**THE PROBLEM:**
Stopping at the line that holds "At the ωB97M-V/SMD//B3LYP-D4", repeat the lines below exactly, starting from the very first and including that final line.

(Stored items)

DFT results

According to r2SCAN on HSE06 geometries, Ir on Si's site in alpha-quartz SiO2 in P3221 (charge +2, spin 1/2, about C2 symmetry, nucleus: O with 1 Si at 1.74 Å and 1 Ir at 1.80 Å, 1.8 Å from the atom with the most spin, mean of 2 alike) has a ¹⁷O quadrupole coupling constant of -8.48 MHz and a net spin within the atom's Voronoi cell of 0.129 electrons.

At the DFT (r2SCAN) level, Si_Ta in Ta in P42/mnm (most favorable crystallographically distinct site) (remark: not checked against measurements) shows an E_sol(Si) vs. bulk Si of -1.36 eV.

At the ωB97M-V/SMD//B3LYP-D4 level, the rupture of the Si–N linkage of Si(OH)3-NH2, a molecular model of silicon nitride, by F⁻ together with NH4⁺ in aqueous medium (3 extra explicit H2O, [preassociated etchant] = 1 M, associative mechanism) (remark: this method missed its lab check; the change with temperature is unreliable; ωB97M-V's Si-N barriers are far below those from measured etch rates) shows a Gibbs free energy barrier at 80 °C (largest rise from the reactants or any preceding minimum) of 51.7 kJ mol⁻¹ and a log10 of the Eyring rate constant per bond (s⁻¹) at 80 °C and 1 M preassociated etchant of 5.2.

According to hybrid DFT (HSE06), tetragonal HfO2:Ge (P42/nmc, Ge at 18.8% of cations) (σ = 0, single SQS configuration, Hf26Ge6O64) (remark: not checked against measurements; the tetragonal cell is distorted, and is tetragonal only on average) has a calculated E_gap (counting any defect levels) of 5.69 eV.

According to ωB97X-D3(BJ), gaseous ZrF2(NMe2)⁺ (singlet, cation of: (dimethylamido)difluorozirconium) has a r(Zr-F) (center to ligand) of 1.876 Å, a Zr-N internuclear distance of 1.932 Å, a ∠F–Zr–F of 123 ° and a fluorine–zirconium–nitrogen angle of 111 °.

According to PBEsol ΔSCF on r2SCAN+rVV10 geometries, a C atom (in C2H6N; bonded to 3 H and N; one of 2 alike) of the adsorbed product of the step SiMe3(NMe2) → SiMe3* + NMe2* on clean Cu(111) (coverage = 1.14/nm2) (remark: not checked against measurements; the product may have lower forms) has a C 1s core-level shift vs. C bound to 3 H and N in gas-phase DMATMS after adding the work function of the adsorbate-free surface of -1.33 eV.

At the DFT (r2SCAN) level, wurtzite GaN with 8.33% La on the cation sublattice ((0001) film, in-plane biaxial strain -1%, a single quasi-random Ga44La4N48 configuration) (remark: not checked against measurements) shows a static dielectric constant perpendicular to c at fixed strain of 10.93 and an ε_33^S (static) of 12.42.

According to HSE06 on r2SCAN geometries, an In atom (bonded to 5 O; 3.70 Å from the defect) at interstitial H (charge -1; as H on metal; nearest metals Zn at 1.6 Å, Zn at 1.7 Å, Zn at 2.9 Å, Zn at 3.1 Å and In at 3.3 Å) in low-density amorphous structure of InGaZnO4 at 5.53 grams per cubic centimetre (remark: such values missed their lab check, which had only other elements; a learned potential made the glass; usually not the lowest form at this charge) has a ¹¹⁵In quadrupolar coupling constant C_Q of 301 MHz.

According to DFT (r2SCAN), the H impurity in a Σ13 [001](510) symmetric tilt boundary of BCC Mo (interstitial dopant, areal concentration 1.32×10¹⁸ m⁻²) has a nearest-neighbour H–Mo spacing (minimum) of 1.95 Å, a hydrogen solute charge by Bader partitioning of -0.46 e and an expansion normal to the boundary relative to the clean boundary of 0.02 Å.

At the r2SCAN-D4//ωB97X-D3(BJ) level, the gas-phase reaction WF6 + cyclo[CH2SiH2CH2SiH2] → W(CH2SiH2CH2SiH2F)F5 (second reactant: a molecular model of a carbosilane ring of two Si; surface modeled: a low-k organosilicate) (remark: not checked against measurements) shows a ΔH of reaction at 298 K of -59.4 kJ mol⁻¹.

According to r2SCAN+rVV10, a Ga dangling bond (backed by three N) near the interface of SiO2 on the polar faces of GaN (0.7 Å into the GaN from interface 1, the Ga face, (0001), of GaN against SiO2, total charge 0, reaction: Ga• + H2 → Ga-H + H) (remark: one path at one site in one model; the released atom ends up bonded, not free; the reactants have a lower arrangement; not checked against measurements) has a barrier for the forward reaction of 0.67 eV and a reaction energy of 0.06 eV.

According to scalar-relativistic r2SCAN, a pair of neutral F and Co atoms in vacuum (energetically lowest electronic state obtained) has an energy difference ΔE between the second-lowest and lowest electronic configurations found at a separation of 0.8 Å of 0.25 eV, an energy difference ΔE between the second-lowest and lowest electronic configurations found at a separation of 0.9 Å of 0.71 eV, an energy difference ΔE between the second-lowest and lowest electronic configurations found at a separation of 1 Å of 0.99 eV, an energy difference ΔE between the second-lowest and lowest electronic configurations found at a separation of 1.1 Å of 0.94 eV, an energy difference ΔE between the second-lowest and lowest electronic configurations found at a separation of 1.2 Å of 0.57 eV and an energy difference ΔE between the second-lowest and lowest electronic configurations found at a separation of 1.3 Å of 0.22 eV.

At the rev-vdW-DF2 level, the reaction Ru(C2H5)Cp(CO)2* + H* → RuCp(CO)2* + C2H6* on Ru(0001) precovered with 10.1 H per nm² (1.59 nm² cell) (remark: this method missed its lab check on clean surfaces' barriers; the barrier may be too high, as the path starts above the reactants' lowest state; the search may have missed a lower arrangement of the layer; the clean surface's cell may differ in width) shows a transition-state destabilization relative to the clean surface, both energies referenced to the gas (positive = less stable) of 0.41 eV.

According to ωB97M-V/C-PCM//B3LYP-D4, the cleavage of the Si-N bond in Si(NHSiH3)3-NH2 (Si3N4 cluster model) by aqueous HF in the presence of HCl (3 extra explicit H2O, [preassociated etchant] = 1 M, associative mechanism) (remark: this method missed its lab check; the change with temperature is unreliable; ωB97M-V's Si-N barriers are far below those from measured etch rates) has a log10 of the Eyring rate constant per bond (s⁻¹) at 80 °C and 1 M preassociated etchant of 7.3.

At the HSE06 (partly with r2SCAN force constants) + T-matrix and Boltzmann transport level, Mo_B in zinc-blende BP in F-43m (defects of charge -1 at 1 × 10²⁰ cm⁻³, no scattering by free electrons or holes) (remark: the same calculation in r2SCAN missed its lab check on dopants that give free carriers; from a small supercell, whose images affect the defect strongly) shows an average phonon-defect scattering rate at 1.5 THz of 0.43 ns⁻¹, an average phonon-defect scattering rate at 2 THz of 1.7 ns⁻¹, an average phonon-defect scattering rate at 3 THz of 26 ns⁻¹, an average phonon-defect scattering rate at 4 THz of 650 ns⁻¹, an average phonon-defect scattering rate at 6 THz of 87 ns⁻¹ and an average phonon-defect scattering rate at 8 THz of 160 ns⁻¹.

According to ωB97M-V//ωB97X-D3(BJ), the gas-phase dissociation AlCl(NEtMe)⁻ → Al(NEtMe) + Cl⁻ (remark: not checked against measurements) has an energy change on dissociation at 0 K of 1.47 eV.

According to DFT-PBEsol, the band of the O-H stretch of hydrogen-bonded OH bonded to two Al (2 modes per cell) at the reacting site before the step O-H* + MoCl5 → O-MoCl4* + HCl on (0001)-oriented α-Al2O3 with a hydroxylated surface (15.3 bridging OH sites/nm²) (cell area 1.4 nm²) has a bond length averaged over the stretching bonds of 0.989 Å.

According to transition-state theory on rev-vdW-DF2//r2SCAN+rVV10, MoO2Cl2 adsorbed on a full inhibitor layer of (dimethylamino)trimethylsilane (bound by SiMe3(NMe2) → SiC5H14N* + ½ H2; 1.8 per nm²), less one molecule per cell, on clean Pt(111) (A = 1.67 nm², P = 10 Pa) (remark: not checked against measurements; with estimated vibrations) has a lg θ_eq for molecular adsorption at 400 °C, with no reactions considered of -5.2.

According to PBE0-D3(BJ)//ωB97X-D3(BJ), the gas-phase dissociative ionization e⁻ + BH2(NEt2) → BH(NEt2) + H⁺ + 2 e⁻ (remark: not checked against measurements) has a thermochemical threshold at 0 K of 17.97 eV.

According to DD-RSH-CAM, Ti on Si's site in GeSi3 in P-4m2 (an ordered alloy, on the 2g site with 2 Si + 2 Ge neighbours at a mean 2.38 Å) (remark: this method missed its lab check) has a max. stable charge state q of 0.00 e and a lower limit of the stable charge states of -1 e.

At the HSE06 on r2SCAN geometries level, an O atom (bonded to 3 In; 3.55 Å from the defect) at interstitial H (charge -1; as H on metal; nearest metals In at 2.0 Å, In at 2.0 Å, In at 2.5 Å, In at 3.0 Å and Zn at 3.1 Å) in a-In–Ga–Zn–O with cation ratio In:Ga:Zn = 10:1:1 (remark: such values missed their lab check; a learned potential made the glass; usually not the lowest form at this charge) shows an electric quadrupole coupling constant C_Q of the O-17 nucleus of 4.21 MHz.

At the r2SCAN ΔSCF level, an O atom (neighbours Ga at 1.95 Å (which has 4 O), Zn at 2.05 Å (4 O), Ga at 2.14 Å (3 O), Ga at 2.19 Å (5 O); 2.92 Å from the defect) at an O vacancy (charge 0; the missing O was bonded to 2 Ga and 1 Zn; nearest metals Ga at 1.5 Å, Ga at 1.8 Å, Ga at 3.2 Å, Zn at 3.3 Å and Zn at 3.4 Å) in a-In–Ga–Zn–O with cation ratio In:Ga:Zn = 1:1:2 (remark: not checked against measurements; a learned potential made the glass; includes a lasting rearrangement of the glass) shows an O 1s BE shift vs. mean O BE of the defect-free film of 0.76 eV.

At the hybrid DFT (HSE06) level, polar orthorhombic (Pca21) Hf0.5Zr0.5O2 with Sm on 18.8% of the cation sites and compensating vacancies on 4.69% of the O sites (stress-free, one quasi-random Hf13Zr13Sm6O61 cell, single domain, axis 1 the long one and 3 along the polarization as counted from fluorite) (remark: not checked against measurements; the polar phase is strongly distorted; a more distorted form of the stress-free polar phase is lower) shows an elastic constant C11 of 303 GPa, an elastic constant C22 of 362 GPa, an elastic constant C33 of 359 GPa, an elastic constant C23 of 128 GPa, an elastic constant C13 of 101 GPa and an elastic constant C12 of 122 GPa.

At the r2SCAN+rVV10 level, a rearranged form of bare β-Si3N4(0001), after replacing 2 N by 3 O at 5.3 places per nm² (1.50 nm² surface cell) (remark: a rebuilt layer, which a real surface needn't reach; the slab may be too thin) shows a ΔE_vac vs. the unmodified surface (referenced to the potential deep in the slab) of 1.17 eV.

According to DFT (r2SCAN), Si3Ge (space group P-4m2) in which B replaces 6.25% of the Ge atoms (7.5×10²⁰ cm⁻³) (ordered alloy phase, neutral dopant superlattice, r2SCAN cell parameters of the undoped host, -42m symmetry at the dopant) (remark: not checked against measurements) has a mean nearest-neighbour distance of boron of 2.091 Å, a B offset from the regular lattice position of 0.00 Å and a mean nearest-neighbour distance at the substitution site in the pristine host of 2.396 Å.

At the DFT (r2SCAN) level, P_Hf in monoclinic HfO2 in P21/c (net magnetization 0 μB (q = +1), 1 μB (q = 0), metastable geometry for q = +1) (remark: one charge is never the lowest (negative U); such values missed their lab check) shows a reorganization energy in charge state +1, from the optimized geometry of charge state 0 of 2.21 eV.

According to G0W0 from r2SCAN + r2SCAN relaxation energies, C on F's site in rutile MgF2 in P42/mnm (remark: an unsure finite-size correction; the host's gap may be too narrow; not converged with the cell's size; not checked against measurements) has a (3+/2+) CTL above the VBM of 4.77 eV.

At the r2SCAN+rVV10 with PBEsol's Born charges and ε∞ level, perovskite-structured SrTiO3 ((110) film at -2% biaxial strain, space group Imm2, pseudocubic axes a ≤ b, single domain at 0 K and fixed strain) (remark: this method missed its lab check; functionals disagree on whether it's polar; seems to include a switch that may be irreversible; the cell is polar, so this may be a frozen ferroelectric's response; r2SCAN+rVV10 missed a lab check of how strain shifts anatase's soft mode; omits the quantum motion that keeps real SrTiO3 non-polar) shows a change in out-of-plane polarization from 0 to 1 MV/cm, for the softer sign of the field of 27.22 μC/cm2 and an ESD (1 MV/cm, field normal to film, softer sense) of 5.87 J/cm³.

According to DD-RSH-CAM, Ni on Si's site in 3C-SiC in F-43m has a minimum Ni–C interatomic distance in charge state -2 of 2.03 Å and an off-center distance of the Ni dopant, charge state -2 of 0.04 Å.

At the DFT (r2SCAN) level, a Ge dangling bond (backed by two Si and one Ge) near the interface of SiO2 on relaxed Si0.25Ge0.75(001) (1.4 Å into the Si0.25Ge0.75 from interface 1) (remark: one site in one model; the same calculation in HSE06 failed its lab check on Si and SiC) shows an energy of the 0/-1 transition level relative to the valence-band edge of Si0.25Ge0.75 of 0.29 eV.

At the LAK on r2SCAN geometries level, a Ga atom (with a share of the trapped electrons; neighbours O at 1.92, 1.95 and 2.05 Å; nearest metal In at 2.72 Å; 3.22 Å from the defect) at interstitial H (charge -1; as a hydroxyl; nearest metals Zn at 2.6 Å, In at 2.7 Å, In at 2.8 Å, In at 3.0 Å and Ga at 3.2 Å) in a-In–Ga–Zn–O with cation ratio In:Ga:Zn = 2:2:1 (remark: such values missed their lab check; a learned potential made the glass; metals trap two of the electrons, and in HSE06 such forms are almost never as stable as charge +1; includes a lasting rearrangement of the glass) shows a ⁷¹Ga quadrupolar coupling constant C_Q of -35.3 MHz and a η_Q of 0.36.

According to r2SCAN+rVV10, H2 adsorbed on a full inhibitor layer of aniline (bound by aniline + OH* → C6H6N* + H2O; 2.3 per nm²) on hydroxylated m-ZrO2(-111) with 4.5 bridging OH/nm² (1.33 nm² supercell) (remark: this method missed its lab check on layers' densities and losses) has an energy of molecular adsorption, with negative values meaning bound of -0.08 eV.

**RESPONSE FOR THIS EXERCISE:**
DFT results

According to r2SCAN on HSE06 geometries, Ir on Si's site in alpha-quartz SiO2 in P3221 (charge +2, spin 1/2, about C2 symmetry, nucleus: O with 1 Si at 1.74 Å and 1 Ir at 1.80 Å, 1.8 Å from the atom with the most spin, mean of 2 alike) has a ¹⁷O quadrupole coupling constant of -8.48 MHz and a net spin within the atom's Voronoi cell of 0.129 electrons.

At the DFT (r2SCAN) level, Si_Ta in Ta in P42/mnm (most favorable crystallographically distinct site) (remark: not checked against measurements) shows an E_sol(Si) vs. bulk Si of -1.36 eV.

At the ωB97M-V/SMD//B3LYP-D4 level, the rupture of the Si–N linkage of Si(OH)3-NH2, a molecular model of silicon nitride, by F⁻ together with NH4⁺ in aqueous medium (3 extra explicit H2O, [preassociated etchant] = 1 M, associative mechanism) (remark: this method missed its lab check; the change with temperature is unreliable; ωB97M-V's Si-N barriers are far below those from measured etch rates) shows a Gibbs free energy barrier at 80 °C (largest rise from the reactants or any preceding minimum) of 51.7 kJ mol⁻¹ and a log10 of the Eyring rate constant per bond (s⁻¹) at 80 °C and 1 M preassociated etchant of 5.2.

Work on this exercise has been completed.